• Exercise description: An exact copy of all the entries below is what this task needs.
Exercise input section start
* CoP2O6 (C2/c): r2SCAN+U elastic constant C11 88.1 GPa, elastic constant C12 42.3 GPa, elastic constant C13 46.8 GPa, elastic constant C22 145 GPa, elastic constant C23 67.1 GPa, elastic constant C33 107 GPa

First-principles data

- AgC₁₂ (P6/mmm): rev-vdW-DF2 volume 11.8 Å³ per atom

First-principles data

## hcp elemental cadmium, at 1.5 GPa
optB88-vdW results
lowest optical-branch frequency at the BZ center (negative for an imaginary mode): 48.78 1/cm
Exercise input section end
• Solution for this problem:
* CoP2O6 (C2/c): r2SCAN+U elastic constant C11 88.1 GPa, elastic constant C12 42.3 GPa, elastic constant C13 46.8 GPa, elastic constant C22 145 GPa, elastic constant C23 67.1 GPa, elastic constant C33 107 GPa

First-principles data

- AgC₁₂ (P6/mmm): rev-vdW-DF2 volume 11.8 Å³ per atom

First-principles data

## hcp elemental cadmium, at 1.5 GPa
optB88-vdW results
lowest optical-branch frequency at the BZ center (negative for an imaginary mode): 48.78 1/cm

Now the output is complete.